PROBLEM DESCRIPTION: Which of the lines below hold "that"? Please return each one.
== Segment start ==
Crystal	Space group	Case	Functional	Remark	Result
Fe<sub>4</sub>CuPd<sub>3</sub>	I4/mmm, no. 139	-	ML-r²SCAN	-	shear modulus 63 GPa
Ba(110)/olivine-type BeAl<sub>2</sub>O<sub>4</sub>(101) interface	-	-	ML-r2SCAN+rVV10 with HSE06 band edges	-	n-SBH 3.29 eV
amorphous Y<sub>0.47</sub>Si<sub>0.4</sub>Al<sub>0.13</sub>O<sub>1.37</sub>N<sub>0.22</sub>	-	-	an ML model of a learned potential	-	mass density (ρ) 3.98 g/cm3
GaNbO<sub>4</sub>	C2/m, no. 12	Fe<sub>Nb</sub>	ML-HSE06	further charges may be stable	acceptor ionization energy (-/0) 1.61 eV
I4/mcm Ta5Ge3(110) on R-3 SbI3(0001)	-	-	ML-r2SCAN+rVV10	this method failed a lab check	work of separation 1.57 J/m^2
Rb<sub>3</sub>WO<sub>3</sub>F<sub>3</sub>	R3, no. 146	W<sub>O</sub>	ML-r2SCAN with HSE06 band edges	further charges may be stable	charge-state transition level (0/+) referenced to the VBM 4.21 eV
ZnS	R3m	interstitial Zn, in the growth that favours it most	ML-r2SCAN with HSE06 band edges	further charges may be stable	formation energy with the Fermi level at midgap 2.25 eV
Mg<sub>3</sub>Al<sub>4</sub>O<sub>9</sub>	P-1, no. 2	v<sub>O</sub>	ML-r2SCAN with HSE06 band edges	further charges may be stable	charge-state transition level (0/+) referenced to the VBM 3.99 eV
MgZrTe<sub>3</sub>	P6<sub>3</sub>/mmc, no. 194	-	ML-r2SCAN+rVV10	-	free-carrier plasma frequency 1.26 eV
monolayer MoSSe (S side down) on Pb(100)	-	-	ML-r2SCAN+rVV10 with HSE06 band edges	this method failed a lab check	n-SBH 0.27 eV
CsTl<sub>2</sub>AlF<sub>6</sub>	Fm-3m, no. 225	-	ML-HSE06	-	estimated electronic band gap 5.78 eV
Cu<sub>5</sub>Zn<sub>7</sub>	C2/m, no. 12	-	ML-r²SCAN	-	room-temperature resistivity 5.2 uOhm cm
La2CrO6	P-1	neutral O vacancy, O-rich	ML-r²SCAN	-	defect formation enthalpy ΔH<sub>f</sub> 2.37 eV
KHfF5	Pbcm	-	ML-HSE06	-	estimated electronic band gap 9.22 eV
α-Pt<sub>2</sub>Si(100) covered by hexagonal Ta<sub>2</sub>AlC(0001)	-	-	ML-r2SCAN+rVV10	this method failed a lab check	work of separation 4.73 J/m^2
Sr<sub>23</sub>BeHf<sub>4</sub>O<sub>32</sub>	Cmmm, no. 65	neutral v<sub>Sr</sub>, Sr-rich	ML-r²SCAN	-	defect formation enthalpy ΔH<sub>f</sub> 7.14 eV
amorphous SiO<sub>2</sub>–HfO<sub>2</sub> dielectric stack incorporating a layer of Gd–U–O with cation fractions of 50% Gd and 50% U	-	-	ML-r²SCAN	a learned potential made the glass; this method failed a lab check; the HfO2 is largely crystalline	shift in threshold voltage -0.226 V
Ba<sub>4</sub>V<sub>2</sub>O<sub>9</sub>	P4<sub>1</sub>, no. 76	-	ML-r²SCAN	-	direction-averaged coefficient of linear thermal expansion (CLTE) at room temperature 14.1 ×10⁻⁶ K⁻¹
Ni<sub>5</sub>AlAs	P4/mmm, no. 123	-	ML-r²SCAN	-	estimated electronic band gap 0.00 eV
amorphous Hf52N48 oxynitride with 68% N	-	-	ML-r2SCAN with HSE06's shift	a learned potential made the glass; this method failed a lab check	estimated E<sub>Tauc</sub> 3.35 eV
Au<sub>2</sub>AgGa	P6<sub>3</sub>/mmc, no. 194	-	ML-r²SCAN	-	estimated electronic band gap 0.00 eV
MgPdInGa	Pnma, no. 62	-	ML-r²SCAN	-	shear modulus 28.9 GPa
Ni<sub>3</sub>Zn<sub>4</sub>	R-3m, no. 166	(01-15) face	ML-r²SCAN	-	meta-GGA (r2SCAN) adsorption energy for *H -0.60 eV
Ba<sub>2</sub>MgAl<sub>2</sub>As<sub>4</sub>	C2/m, no. 12	Au<sub>Ba</sub>, in the growth that favours it most	ML-r2SCAN+rVV10 with HSE06 band edges	further charges may be stable	formation energy with the Fermi level at midgap 1.45 eV
MgPtAl	P6<sub>3</sub>/mmc, no. 194	-	ML-r²SCAN	-	room-temperature resistivity 8.4 uOhm cm
WCrRhY	Pmmm, no. 47	-	ML-r²SCAN	-	free-carrier plasma frequency 3.82 eV
NaHoTe<sub>2</sub>	R-3m, no. 166	(10-11) face, from the bulk band edges	ML-HSE06	4f levels left out	ionization potential 5.01 eV
Sc5Sn2	C2/c	-	ML-r²SCAN	-	compression modulus 69 GPa
TaAuAl<sub>2</sub>	P4/mmm, no. 123	-	ML-r²SCAN	-	compression modulus 163 GPa
Cs2CdSnTe4	I-42m	(110) surface	ML-r2SCAN+rVV10	-	E<sub>surf</sub> 0.28 J/m^2
LaSc2N3	P-3m1	Zn on Sc's site	ML-r2SCAN with HSE06 band edges	further charges may be stable	acceptor ionization energy (-/0) 0.02 eV
TiSi–AlGaAs<sub>2</sub>(110) interface	-	-	ML-r²SCAN	-	interfacial energy γ 1.04 J/m^2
== Segment end ==
THE COMPLETED TASK:
ZnS	R3m	interstitial Zn, in the growth that favours it most	ML-r2SCAN with HSE06 band edges	further charges may be stable	formation energy with the Fermi level at midgap 2.25 eV
Ba<sub>2</sub>MgAl<sub>2</sub>As<sub>4</sub>	C2/m, no. 12	Au<sub>Ba</sub>, in the growth that favours it most	ML-r2SCAN+rVV10 with HSE06 band edges	further charges may be stable	formation energy with the Fermi level at midgap 1.45 eV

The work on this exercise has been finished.